■ **WHAT IS NEEDED**: Given the entries below, please return each one exactly.

■ **GIVEN RECORDS**:
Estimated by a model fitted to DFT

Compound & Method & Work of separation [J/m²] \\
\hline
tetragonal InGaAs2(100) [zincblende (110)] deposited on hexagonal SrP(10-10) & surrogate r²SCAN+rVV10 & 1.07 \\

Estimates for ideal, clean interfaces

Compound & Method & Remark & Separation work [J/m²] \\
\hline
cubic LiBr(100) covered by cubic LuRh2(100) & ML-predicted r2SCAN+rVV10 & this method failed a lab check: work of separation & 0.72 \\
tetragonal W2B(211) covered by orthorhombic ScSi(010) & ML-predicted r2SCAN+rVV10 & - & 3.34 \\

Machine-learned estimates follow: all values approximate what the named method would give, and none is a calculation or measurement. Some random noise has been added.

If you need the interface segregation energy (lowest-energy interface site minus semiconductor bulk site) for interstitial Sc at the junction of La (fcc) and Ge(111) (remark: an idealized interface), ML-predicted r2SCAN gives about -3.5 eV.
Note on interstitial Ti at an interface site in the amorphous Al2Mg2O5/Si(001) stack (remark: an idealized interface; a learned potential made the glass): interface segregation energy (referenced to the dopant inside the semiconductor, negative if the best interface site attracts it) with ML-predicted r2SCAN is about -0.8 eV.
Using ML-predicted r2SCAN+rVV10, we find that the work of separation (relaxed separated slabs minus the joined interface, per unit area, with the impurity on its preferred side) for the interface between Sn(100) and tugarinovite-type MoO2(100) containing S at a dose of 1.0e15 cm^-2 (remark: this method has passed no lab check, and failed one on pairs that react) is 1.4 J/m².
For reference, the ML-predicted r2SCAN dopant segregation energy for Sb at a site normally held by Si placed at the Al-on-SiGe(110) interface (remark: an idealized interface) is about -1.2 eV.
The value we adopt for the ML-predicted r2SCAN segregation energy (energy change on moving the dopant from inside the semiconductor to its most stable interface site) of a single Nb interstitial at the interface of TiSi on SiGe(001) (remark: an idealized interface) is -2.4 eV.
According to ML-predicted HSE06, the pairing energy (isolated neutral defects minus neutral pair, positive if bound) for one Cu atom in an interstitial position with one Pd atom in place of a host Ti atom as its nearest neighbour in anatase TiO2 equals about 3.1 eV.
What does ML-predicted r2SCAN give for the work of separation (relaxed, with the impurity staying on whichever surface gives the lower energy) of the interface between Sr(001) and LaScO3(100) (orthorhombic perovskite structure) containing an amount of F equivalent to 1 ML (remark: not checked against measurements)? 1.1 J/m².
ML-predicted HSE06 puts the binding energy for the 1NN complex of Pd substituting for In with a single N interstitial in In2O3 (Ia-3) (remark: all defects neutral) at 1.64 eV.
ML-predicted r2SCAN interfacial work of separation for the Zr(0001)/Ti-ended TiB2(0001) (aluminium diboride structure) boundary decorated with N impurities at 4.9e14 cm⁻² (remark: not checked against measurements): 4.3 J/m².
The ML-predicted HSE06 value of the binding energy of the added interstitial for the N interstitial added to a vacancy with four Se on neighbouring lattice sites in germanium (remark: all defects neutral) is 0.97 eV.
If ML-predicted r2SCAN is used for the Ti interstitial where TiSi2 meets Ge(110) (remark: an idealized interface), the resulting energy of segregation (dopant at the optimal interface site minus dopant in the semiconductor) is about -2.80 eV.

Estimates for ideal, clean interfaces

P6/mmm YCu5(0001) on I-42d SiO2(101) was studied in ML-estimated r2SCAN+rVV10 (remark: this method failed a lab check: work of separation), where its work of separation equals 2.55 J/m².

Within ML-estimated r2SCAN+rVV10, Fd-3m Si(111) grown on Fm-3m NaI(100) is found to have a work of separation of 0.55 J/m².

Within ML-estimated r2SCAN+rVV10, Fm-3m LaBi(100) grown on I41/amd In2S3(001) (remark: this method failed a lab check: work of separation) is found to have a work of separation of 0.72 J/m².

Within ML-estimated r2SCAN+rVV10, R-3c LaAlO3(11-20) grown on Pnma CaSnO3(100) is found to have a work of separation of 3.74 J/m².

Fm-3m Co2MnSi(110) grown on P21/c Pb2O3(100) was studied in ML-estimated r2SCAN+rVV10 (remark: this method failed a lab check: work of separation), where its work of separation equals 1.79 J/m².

■ **YOUR RESPONSE**:
Estimated by a model fitted to DFT

Compound & Method & Work of separation [J/m²] \\
\hline
tetragonal InGaAs2(100) [zincblende (110)] deposited on hexagonal SrP(10-10) & surrogate r²SCAN+rVV10 & 1.07 \\

Estimates for ideal, clean interfaces

Compound & Method & Remark & Separation work [J/m²] \\
\hline
cubic LiBr(100) covered by cubic LuRh2(100) & ML-predicted r2SCAN+rVV10 & this method failed a lab check: work of separation & 0.72 \\
tetragonal W2B(211) covered by orthorhombic ScSi(010) & ML-predicted r2SCAN+rVV10 & - & 3.34 \\

Machine-learned estimates follow: all values approximate what the named method would give, and none is a calculation or measurement. Some random noise has been added.

If you need the interface segregation energy (lowest-energy interface site minus semiconductor bulk site) for interstitial Sc at the junction of La (fcc) and Ge(111) (remark: an idealized interface), ML-predicted r2SCAN gives about -3.5 eV.
Note on interstitial Ti at an interface site in the amorphous Al2Mg2O5/Si(001) stack (remark: an idealized interface; a learned potential made the glass): interface segregation energy (referenced to the dopant inside the semiconductor, negative if the best interface site attracts it) with ML-predicted r2SCAN is about -0.8 eV.
Using ML-predicted r2SCAN+rVV10, we find that the work of separation (relaxed separated slabs minus the joined interface, per unit area, with the impurity on its preferred side) for the interface between Sn(100) and tugarinovite-type MoO2(100) containing S at a dose of 1.0e15 cm^-2 (remark: this method has passed no lab check, and failed one on pairs that react) is 1.4 J/m².
For reference, the ML-predicted r2SCAN dopant segregation energy for Sb at a site normally held by Si placed at the Al-on-SiGe(110) interface (remark: an idealized interface) is about -1.2 eV.
The value we adopt for the ML-predicted r2SCAN segregation energy (energy change on moving the dopant from inside the semiconductor to its most stable interface site) of a single Nb interstitial at the interface of TiSi on SiGe(001) (remark: an idealized interface) is -2.4 eV.
According to ML-predicted HSE06, the pairing energy (isolated neutral defects minus neutral pair, positive if bound) for one Cu atom in an interstitial position with one Pd atom in place of a host Ti atom as its nearest neighbour in anatase TiO2 equals about 3.1 eV.
What does ML-predicted r2SCAN give for the work of separation (relaxed, with the impurity staying on whichever surface gives the lower energy) of the interface between Sr(001) and LaScO3(100) (orthorhombic perovskite structure) containing an amount of F equivalent to 1 ML (remark: not checked against measurements)? 1.1 J/m².
ML-predicted HSE06 puts the binding energy for the 1NN complex of Pd substituting for In with a single N interstitial in In2O3 (Ia-3) (remark: all defects neutral) at 1.64 eV.
ML-predicted r2SCAN interfacial work of separation for the Zr(0001)/Ti-ended TiB2(0001) (aluminium diboride structure) boundary decorated with N impurities at 4.9e14 cm⁻² (remark: not checked against measurements): 4.3 J/m².
The ML-predicted HSE06 value of the binding energy of the added interstitial for the N interstitial added to a vacancy with four Se on neighbouring lattice sites in germanium (remark: all defects neutral) is 0.97 eV.
If ML-predicted r2SCAN is used for the Ti interstitial where TiSi2 meets Ge(110) (remark: an idealized interface), the resulting energy of segregation (dopant at the optimal interface site minus dopant in the semiconductor) is about -2.80 eV.

Estimates for ideal, clean interfaces

P6/mmm YCu5(0001) on I-42d SiO2(101) was studied in ML-estimated r2SCAN+rVV10 (remark: this method failed a lab check: work of separation), where its work of separation equals 2.55 J/m².

Within ML-estimated r2SCAN+rVV10, Fd-3m Si(111) grown on Fm-3m NaI(100) is found to have a work of separation of 0.55 J/m².

Within ML-estimated r2SCAN+rVV10, Fm-3m LaBi(100) grown on I41/amd In2S3(001) (remark: this method failed a lab check: work of separation) is found to have a work of separation of 0.72 J/m².

Within ML-estimated r2SCAN+rVV10, R-3c LaAlO3(11-20) grown on Pnma CaSnO3(100) is found to have a work of separation of 3.74 J/m².

Fm-3m Co2MnSi(110) grown on P21/c Pb2O3(100) was studied in ML-estimated r2SCAN+rVV10 (remark: this method failed a lab check: work of separation), where its work of separation equals 1.79 J/m².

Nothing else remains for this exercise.